• Task statement: There is one span to output from the data below: the lines starting at the line with "zincblende boron phosphide, substitutional" and ending at the line with "monoclinic arsenic telluride, substitutional". Output it exactly, ends included, nothing more.

Dataset entries
┄┄┄┄┄┄
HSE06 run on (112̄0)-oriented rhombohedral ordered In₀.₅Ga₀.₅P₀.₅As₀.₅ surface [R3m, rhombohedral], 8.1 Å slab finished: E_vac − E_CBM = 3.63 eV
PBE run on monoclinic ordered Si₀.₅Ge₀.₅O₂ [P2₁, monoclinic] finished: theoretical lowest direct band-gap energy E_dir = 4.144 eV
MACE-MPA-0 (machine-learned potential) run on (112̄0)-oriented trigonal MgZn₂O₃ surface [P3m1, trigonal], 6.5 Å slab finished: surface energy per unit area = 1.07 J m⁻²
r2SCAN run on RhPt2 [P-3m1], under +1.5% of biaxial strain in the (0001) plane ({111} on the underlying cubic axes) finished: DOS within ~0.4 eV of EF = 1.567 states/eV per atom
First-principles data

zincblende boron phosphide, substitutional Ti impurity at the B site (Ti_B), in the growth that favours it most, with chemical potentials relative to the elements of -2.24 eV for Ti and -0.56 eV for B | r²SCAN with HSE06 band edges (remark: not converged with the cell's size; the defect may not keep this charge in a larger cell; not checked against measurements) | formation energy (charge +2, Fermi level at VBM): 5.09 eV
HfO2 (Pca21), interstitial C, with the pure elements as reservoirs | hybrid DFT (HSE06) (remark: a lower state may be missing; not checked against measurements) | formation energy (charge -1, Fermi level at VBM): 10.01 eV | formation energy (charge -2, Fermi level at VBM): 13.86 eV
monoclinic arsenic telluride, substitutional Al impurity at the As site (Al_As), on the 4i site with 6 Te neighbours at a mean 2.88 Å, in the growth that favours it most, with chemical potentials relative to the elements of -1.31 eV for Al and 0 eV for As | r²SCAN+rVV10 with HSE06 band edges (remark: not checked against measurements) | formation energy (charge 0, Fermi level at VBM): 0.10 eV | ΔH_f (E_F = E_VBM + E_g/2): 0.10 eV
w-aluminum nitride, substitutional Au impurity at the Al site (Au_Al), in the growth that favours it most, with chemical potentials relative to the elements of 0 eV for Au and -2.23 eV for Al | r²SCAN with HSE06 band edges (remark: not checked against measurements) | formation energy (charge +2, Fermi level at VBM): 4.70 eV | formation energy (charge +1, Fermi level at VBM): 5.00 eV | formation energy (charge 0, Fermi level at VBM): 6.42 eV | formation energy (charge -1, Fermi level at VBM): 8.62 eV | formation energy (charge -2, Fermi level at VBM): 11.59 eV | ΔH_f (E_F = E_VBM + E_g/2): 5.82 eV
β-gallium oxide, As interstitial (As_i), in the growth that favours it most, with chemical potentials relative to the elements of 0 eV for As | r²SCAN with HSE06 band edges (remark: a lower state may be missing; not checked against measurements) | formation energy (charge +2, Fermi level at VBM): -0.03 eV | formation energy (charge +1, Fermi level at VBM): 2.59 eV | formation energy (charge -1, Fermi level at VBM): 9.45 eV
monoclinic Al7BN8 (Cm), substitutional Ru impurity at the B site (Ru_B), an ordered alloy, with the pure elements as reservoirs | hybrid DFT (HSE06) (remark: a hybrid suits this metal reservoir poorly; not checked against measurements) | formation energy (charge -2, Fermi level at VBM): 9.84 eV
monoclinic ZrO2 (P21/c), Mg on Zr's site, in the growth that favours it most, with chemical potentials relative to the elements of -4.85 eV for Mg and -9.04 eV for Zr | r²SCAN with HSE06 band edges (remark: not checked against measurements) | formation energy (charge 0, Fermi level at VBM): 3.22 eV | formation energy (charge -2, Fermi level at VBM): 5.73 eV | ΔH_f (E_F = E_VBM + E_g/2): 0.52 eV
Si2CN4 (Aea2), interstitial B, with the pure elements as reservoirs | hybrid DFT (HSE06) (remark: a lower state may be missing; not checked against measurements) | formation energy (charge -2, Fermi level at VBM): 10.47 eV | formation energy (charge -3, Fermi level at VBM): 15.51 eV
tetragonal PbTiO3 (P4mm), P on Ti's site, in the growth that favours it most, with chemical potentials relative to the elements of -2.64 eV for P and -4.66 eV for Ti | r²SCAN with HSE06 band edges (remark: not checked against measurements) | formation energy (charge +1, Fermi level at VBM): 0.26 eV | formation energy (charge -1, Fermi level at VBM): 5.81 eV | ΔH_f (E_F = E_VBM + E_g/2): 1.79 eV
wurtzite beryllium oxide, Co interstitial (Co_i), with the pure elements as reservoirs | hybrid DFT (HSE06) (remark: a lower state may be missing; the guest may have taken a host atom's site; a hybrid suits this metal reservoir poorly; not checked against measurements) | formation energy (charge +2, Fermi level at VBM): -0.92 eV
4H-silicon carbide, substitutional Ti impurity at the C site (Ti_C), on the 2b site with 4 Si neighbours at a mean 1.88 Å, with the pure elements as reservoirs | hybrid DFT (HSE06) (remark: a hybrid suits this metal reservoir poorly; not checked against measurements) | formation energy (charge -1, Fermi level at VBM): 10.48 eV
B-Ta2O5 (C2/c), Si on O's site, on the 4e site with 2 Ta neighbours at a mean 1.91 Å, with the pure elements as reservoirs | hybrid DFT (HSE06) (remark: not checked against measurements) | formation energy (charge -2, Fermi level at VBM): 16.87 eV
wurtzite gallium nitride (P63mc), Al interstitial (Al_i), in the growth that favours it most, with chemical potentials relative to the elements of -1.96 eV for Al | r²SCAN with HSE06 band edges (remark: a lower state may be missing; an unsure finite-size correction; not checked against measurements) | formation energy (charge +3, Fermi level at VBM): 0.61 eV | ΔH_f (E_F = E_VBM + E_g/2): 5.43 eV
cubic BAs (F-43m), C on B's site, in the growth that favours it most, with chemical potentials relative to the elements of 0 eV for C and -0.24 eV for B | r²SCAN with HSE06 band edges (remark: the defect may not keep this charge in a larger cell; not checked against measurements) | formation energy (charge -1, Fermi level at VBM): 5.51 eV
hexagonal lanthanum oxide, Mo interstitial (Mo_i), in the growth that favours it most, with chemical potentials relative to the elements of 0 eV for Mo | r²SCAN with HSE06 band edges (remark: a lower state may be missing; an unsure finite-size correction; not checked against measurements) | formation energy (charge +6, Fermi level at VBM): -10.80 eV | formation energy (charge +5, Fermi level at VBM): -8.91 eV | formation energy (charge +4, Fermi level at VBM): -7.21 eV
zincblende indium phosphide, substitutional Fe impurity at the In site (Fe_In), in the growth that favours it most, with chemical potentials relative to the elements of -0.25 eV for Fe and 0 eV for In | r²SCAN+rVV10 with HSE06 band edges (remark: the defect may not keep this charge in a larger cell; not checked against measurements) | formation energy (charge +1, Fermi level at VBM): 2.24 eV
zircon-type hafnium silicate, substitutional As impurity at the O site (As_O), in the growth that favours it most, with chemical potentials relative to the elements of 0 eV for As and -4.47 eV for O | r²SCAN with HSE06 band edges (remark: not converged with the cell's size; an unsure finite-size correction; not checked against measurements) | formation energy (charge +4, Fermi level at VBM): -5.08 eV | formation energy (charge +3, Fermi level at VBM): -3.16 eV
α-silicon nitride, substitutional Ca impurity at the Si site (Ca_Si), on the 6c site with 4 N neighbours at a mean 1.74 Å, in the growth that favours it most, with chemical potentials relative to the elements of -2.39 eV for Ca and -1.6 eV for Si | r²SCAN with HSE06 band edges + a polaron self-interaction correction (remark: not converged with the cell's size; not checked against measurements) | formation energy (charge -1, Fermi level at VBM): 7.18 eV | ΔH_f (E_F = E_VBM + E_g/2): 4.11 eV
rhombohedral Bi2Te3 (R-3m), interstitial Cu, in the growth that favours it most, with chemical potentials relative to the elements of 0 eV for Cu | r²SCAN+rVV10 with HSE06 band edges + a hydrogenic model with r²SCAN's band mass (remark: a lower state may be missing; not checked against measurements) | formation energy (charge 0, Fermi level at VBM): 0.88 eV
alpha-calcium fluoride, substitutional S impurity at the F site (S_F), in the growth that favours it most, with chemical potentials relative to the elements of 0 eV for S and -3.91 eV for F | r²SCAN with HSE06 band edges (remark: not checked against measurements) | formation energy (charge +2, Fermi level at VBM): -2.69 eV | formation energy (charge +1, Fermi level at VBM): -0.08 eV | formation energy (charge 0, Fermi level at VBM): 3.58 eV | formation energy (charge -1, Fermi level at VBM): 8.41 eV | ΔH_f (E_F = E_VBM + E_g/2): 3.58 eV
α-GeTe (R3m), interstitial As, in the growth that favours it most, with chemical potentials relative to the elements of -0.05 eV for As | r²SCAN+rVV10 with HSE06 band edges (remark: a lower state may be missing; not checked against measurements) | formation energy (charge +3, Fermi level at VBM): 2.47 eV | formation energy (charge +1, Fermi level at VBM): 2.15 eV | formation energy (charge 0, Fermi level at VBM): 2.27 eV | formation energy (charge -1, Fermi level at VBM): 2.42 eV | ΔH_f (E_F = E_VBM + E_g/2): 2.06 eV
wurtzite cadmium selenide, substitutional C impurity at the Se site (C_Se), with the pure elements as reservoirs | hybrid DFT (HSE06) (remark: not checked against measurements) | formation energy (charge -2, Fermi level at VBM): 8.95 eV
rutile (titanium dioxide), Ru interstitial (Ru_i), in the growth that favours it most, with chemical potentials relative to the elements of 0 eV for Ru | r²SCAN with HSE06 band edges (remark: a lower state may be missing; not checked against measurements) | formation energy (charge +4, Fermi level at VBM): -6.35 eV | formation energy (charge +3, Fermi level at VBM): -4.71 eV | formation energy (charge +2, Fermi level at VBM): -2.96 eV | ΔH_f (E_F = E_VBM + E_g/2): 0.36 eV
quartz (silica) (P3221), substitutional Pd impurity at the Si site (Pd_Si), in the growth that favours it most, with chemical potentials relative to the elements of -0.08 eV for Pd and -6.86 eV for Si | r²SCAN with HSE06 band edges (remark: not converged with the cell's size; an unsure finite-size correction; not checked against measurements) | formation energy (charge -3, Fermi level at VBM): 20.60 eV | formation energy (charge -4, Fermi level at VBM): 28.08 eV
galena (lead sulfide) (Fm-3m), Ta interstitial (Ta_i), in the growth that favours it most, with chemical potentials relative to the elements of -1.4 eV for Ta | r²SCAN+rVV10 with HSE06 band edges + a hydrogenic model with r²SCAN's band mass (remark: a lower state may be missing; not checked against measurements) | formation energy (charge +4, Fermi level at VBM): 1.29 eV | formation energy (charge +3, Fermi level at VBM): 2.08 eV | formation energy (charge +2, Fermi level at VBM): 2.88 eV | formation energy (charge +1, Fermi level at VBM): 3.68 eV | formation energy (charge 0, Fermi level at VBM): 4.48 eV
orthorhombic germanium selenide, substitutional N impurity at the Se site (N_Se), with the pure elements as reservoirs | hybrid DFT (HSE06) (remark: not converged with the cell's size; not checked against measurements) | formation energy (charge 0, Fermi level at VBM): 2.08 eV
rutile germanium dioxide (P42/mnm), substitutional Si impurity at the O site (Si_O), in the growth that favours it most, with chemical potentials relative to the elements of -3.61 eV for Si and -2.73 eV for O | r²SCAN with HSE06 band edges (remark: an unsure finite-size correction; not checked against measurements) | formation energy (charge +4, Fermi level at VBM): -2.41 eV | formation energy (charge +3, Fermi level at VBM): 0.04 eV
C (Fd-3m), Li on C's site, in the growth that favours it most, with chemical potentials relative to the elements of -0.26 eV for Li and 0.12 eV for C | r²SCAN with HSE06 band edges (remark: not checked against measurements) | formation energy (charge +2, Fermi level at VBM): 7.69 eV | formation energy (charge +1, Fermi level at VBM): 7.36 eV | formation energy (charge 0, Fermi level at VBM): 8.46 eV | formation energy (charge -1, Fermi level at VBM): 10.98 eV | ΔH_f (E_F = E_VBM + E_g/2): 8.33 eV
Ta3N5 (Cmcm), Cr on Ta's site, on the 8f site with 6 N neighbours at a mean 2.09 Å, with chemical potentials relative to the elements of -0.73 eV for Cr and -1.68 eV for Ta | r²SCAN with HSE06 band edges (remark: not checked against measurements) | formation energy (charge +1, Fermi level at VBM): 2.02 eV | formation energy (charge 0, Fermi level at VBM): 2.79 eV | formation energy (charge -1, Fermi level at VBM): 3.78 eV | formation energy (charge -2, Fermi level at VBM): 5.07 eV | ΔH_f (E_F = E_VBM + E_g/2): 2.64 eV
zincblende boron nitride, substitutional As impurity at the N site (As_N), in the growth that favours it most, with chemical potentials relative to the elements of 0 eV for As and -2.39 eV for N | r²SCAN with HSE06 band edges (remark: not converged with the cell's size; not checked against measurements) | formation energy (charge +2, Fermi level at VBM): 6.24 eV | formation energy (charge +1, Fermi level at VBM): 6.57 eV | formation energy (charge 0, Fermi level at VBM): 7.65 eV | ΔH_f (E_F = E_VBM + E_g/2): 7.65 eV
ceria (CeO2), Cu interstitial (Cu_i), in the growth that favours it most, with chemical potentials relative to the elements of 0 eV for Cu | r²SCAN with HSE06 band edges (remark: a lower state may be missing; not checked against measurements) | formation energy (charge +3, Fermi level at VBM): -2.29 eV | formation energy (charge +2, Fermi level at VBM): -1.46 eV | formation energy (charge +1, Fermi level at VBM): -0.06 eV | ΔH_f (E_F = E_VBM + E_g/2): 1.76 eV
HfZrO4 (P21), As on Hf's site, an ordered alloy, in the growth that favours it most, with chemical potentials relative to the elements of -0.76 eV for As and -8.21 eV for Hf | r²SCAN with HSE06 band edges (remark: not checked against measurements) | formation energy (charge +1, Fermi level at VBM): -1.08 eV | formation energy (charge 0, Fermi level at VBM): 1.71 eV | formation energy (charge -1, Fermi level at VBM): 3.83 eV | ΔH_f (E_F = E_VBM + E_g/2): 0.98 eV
┄┄┄┄┄┄
• Written answer:
zincblende boron phosphide, substitutional Ti impurity at the B site (Ti_B), in the growth that favours it most, with chemical potentials relative to the elements of -2.24 eV for Ti and -0.56 eV for B | r²SCAN with HSE06 band edges (remark: not converged with the cell's size; the defect may not keep this charge in a larger cell; not checked against measurements) | formation energy (charge +2, Fermi level at VBM): 5.09 eV
HfO2 (Pca21), interstitial C, with the pure elements as reservoirs | hybrid DFT (HSE06) (remark: a lower state may be missing; not checked against measurements) | formation energy (charge -1, Fermi level at VBM): 10.01 eV | formation energy (charge -2, Fermi level at VBM): 13.86 eV
monoclinic arsenic telluride, substitutional Al impurity at the As site (Al_As), on the 4i site with 6 Te neighbours at a mean 2.88 Å, in the growth that favours it most, with chemical potentials relative to the elements of -1.31 eV for Al and 0 eV for As | r²SCAN+rVV10 with HSE06 band edges (remark: not checked against measurements) | formation energy (charge 0, Fermi level at VBM): 0.10 eV | ΔH_f (E_F = E_VBM + E_g/2): 0.10 eV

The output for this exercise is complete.